From the records below, print exactly the lines starting at the one containing "work function: 4.73 eV" and ending at the one containing "Mg(0001)/CaF2(111) stack by", ends included, and nothing else.

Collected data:
..........
Machine-learning estimates for real and hypothetical materials

Fe3Au2S (space group C2/m), (112) surface
functional: ML-r2SCAN+rVV10
work function: 4.69 eV

Ru2YSb (space group Fm-3m), (100) surface
functional: ML-r²SCAN
work function: 3.16 eV

ZrMo$_{3}$ (space group Immm), (103) surface
functional: ML-r²SCAN
work function: 3.79 eV

AuGe$_{2}$Te$_{2}$ (space group C2/c), (001) surface
functional: ML-r2SCAN+rVV10
work function: 4.73 eV

CaSc$_{2}$Ag$_{11}$Au$_{10}$ (space group P$\bar{1}$), (1$\bar{1}$2) surface
functional: ML-r²SCAN
work function: 4.29 eV

Sc2V2Co4H5 (space group R3m), (11-20) surface
functional: ML-r²SCAN
work function: 3.83 eV

AuScTe$_{3}$ (space group Cmcm), (110) surface
functional: ML-r2SCAN+rVV10
work function: 5.20 eV

Hf3Ir (space group Pm-3n), (210) surface
functional: ML-r²SCAN
work function: 3.82 eV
Estimates from a network trained on simulations for possibly hypothetical materials (not first-principles results)

Pt(111) on Zr-ended CaZrO3(010) (orthorhombic perovskite structure) by ML-r²SCAN+rVV10 (remark: this method failed a lab check) -> reversible work per unit area to separate the interface into two free surfaces 1.55 J/m2
Mg(0001)/CaF2(111) stack by ML-r²SCAN+rVV10 (remark: this method failed a lab check) -> reversible work per unit area to separate the interface into two free surfaces 0.30 J/m2
Ir(001) on Al-ended V2AlC(0001) (211 MAX structure) by ML-r²SCAN+rVV10 (remark: this method failed a lab check) -> reversible work per unit area to separate the interface into two free surfaces 5.54 J/m2
Pb(001)/ZnF2(110) stack by ML-r²SCAN+rVV10 (remark: this method failed a lab check) -> reversible work per unit area to separate the interface into two free surfaces 0.42 J/m2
ML estimates for materials that may not exist (not calculations):

Compound, Space group, System, Functional, Remark, Result
BaBiO3(111)/Sr2SnS4(100), -, -, ML-r²SCAN+rVV10 with HSE06 band edges, -, valence band lineup (BaBiO3 measured from Sr2SnS4) 1.00 eV
monoclinic Ag8GaAl3B4S16, "C2/m, monoclinic", -, ML-r2SCAN, -, hole effective mass mh* 1.87 m_0
K0.5Na0.5TaO3/CaHf0.25Ti0.75O3 on Ba0.5Sr0.5Zr0.25Ge0.75O3(001), -, -, an ML model of a dielectric-dependent hybrid + SOC, this method failed a lab check, valence band lineup (K0.5Na0.5TaO3 measured from CaHf0.25Ti0.75O3) -0.08 eV
a-Al0.48Y0.31Hf0.21O1.07N0.357, -, -, ML-r²SCAN+rVV10, a learned potential made the glass, energy of formation from the elements -3.00 eV per atom
a-La0.83Zr0.15Hf0.02O0.929N0.437, -, -, ML-r²SCAN+rVV10, a learned potential made the glass, Young's modulus 77 GPa
tetragonal Nb6Dy2SmGe6, "I4/mmm, tetragonal", -, ML-r2SCAN, -, B0 129 GPa
tetragonal WSrO4, "P4/nbm, tetragonal", phosphorus dopant on an oxygen site, ML-HSE06, further charges may be stable, (0/-1) level relative to the valence band maximum 3.55 eV
Pd(110)/1L WSSe (S side down) contact, -, -, ML-r²SCAN+rVV10 with HSE06 band edges, this method failed a lab check, n-type SBH 0.89 eV
tetragonal Rh3CoFe4, "P4/mmm, tetragonal", "neutral rhodium vacancy, Rh-rich", ML-r2SCAN, -, formation energy E_f 1.70 eV
Hf3Au2Ga, Fd-3m, -, ML-r2SCAN, -, predicted electronic band gap 0.00 eV
amorphous Tb0.7Sr0.3O0.98N0.25 on 4H-SiC, -, -, ML-r²SCAN with hybrid band edges, a learned potential made the glass; this method failed a lab check; 4f levels left out, conduction-band offset ΔEc (barrier for electrons) -0.34 eV
orthorhombic AgVTl3SbS6, "Cmc21, orthorhombic", "tantalum dopant on a vanadium site, in the growth that favours it most", ML-r²SCAN+rVV10 with HSE06 band edges, further charges may be stable, energy of defect formation with the Fermi level at the gap centre 0.46 eV
Sc2HfVO4, P-6m2, "neutral O vacancy, O-rich", ML-r2SCAN, -, formation energy E_f 6.15 eV
AuPd2, Fm-3m, "Pd migration by the vacancy mechanism, path: the easiest", ML-r²SCAN on a learned potential's paths, -, diffusion energy barrier 0.96 eV
W5Ta4Se30, P3, -, ML-HSE06+D3, -, ΔHf -0.54 eV per atom
Ta5B6 on c-BN(110), -, -, ML-r²SCAN with HSE06 band edges, this method failed a lab check, n-type SBH 3.06 eV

ML estimates for materials that may not exist (not calculations)

Within ML-r2SCAN, H2MoO3(SeO3) (P213) is found to have a zero-point energy of 118 meV atom⁻¹.
Rh2Si2O (P63/mmc) was studied in ML-r2SCAN+rVV10, where its total density of states (TDOS) at EF equals 0.28 per eV per atom.
thallium copper neptunium telluride (TlCuNpTe3) (Cmcm) was studied in ML-r2SCAN+rVV10, where its predicted direct gap Eg^dir equals 0.6 eV.
titanium platinum phosphide (Ti4Pt5P) (P4/mmm) was studied in ML-r2SCAN, where its stiffness matrix element C13 equals 153 GPa.
Within ML-r2SCAN, manganese iridium germanide (MnIr4Ge6) (Cc) is found to have a spin polarization P of the electric current of 12 %.
Within ML-HSE06, barium osmium nitride (Ba2OsN4) (I41md) is found to have a predicted direct gap Eg^dir of 2.0 eV.
Within ML-r2SCAN+U, Fe2W3O8 (P63mc) is found to have a μ0M of 0.00 T.
indium aluminum sulfide (In4AlS6) (Cc) was studied in ML-r2SCAN+rVV10, where its formation energy per atom including spin-orbit coupling equals -0.7 eV/atom.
..........
[TASK OUTPUT]:
work function: 4.73 eV

CaSc$_{2}$Ag$_{11}$Au$_{10}$ (space group P$\bar{1}$), (1$\bar{1}$2) surface
functional: ML-r²SCAN
work function: 4.29 eV

Sc2V2Co4H5 (space group R3m), (11-20) surface
functional: ML-r²SCAN
work function: 3.83 eV

AuScTe$_{3}$ (space group Cmcm), (110) surface
functional: ML-r2SCAN+rVV10
work function: 5.20 eV

Hf3Ir (space group Pm-3n), (210) surface
functional: ML-r²SCAN
work function: 3.82 eV
Estimates from a network trained on simulations for possibly hypothetical materials (not first-principles results)

Pt(111) on Zr-ended CaZrO3(010) (orthorhombic perovskite structure) by ML-r²SCAN+rVV10 (remark: this method failed a lab check) -> reversible work per unit area to separate the interface into two free surfaces 1.55 J/m2
Mg(0001)/CaF2(111) stack by ML-r²SCAN+rVV10 (remark: this method failed a lab check) -> reversible work per unit area to separate the interface into two free surfaces 0.30 J/m2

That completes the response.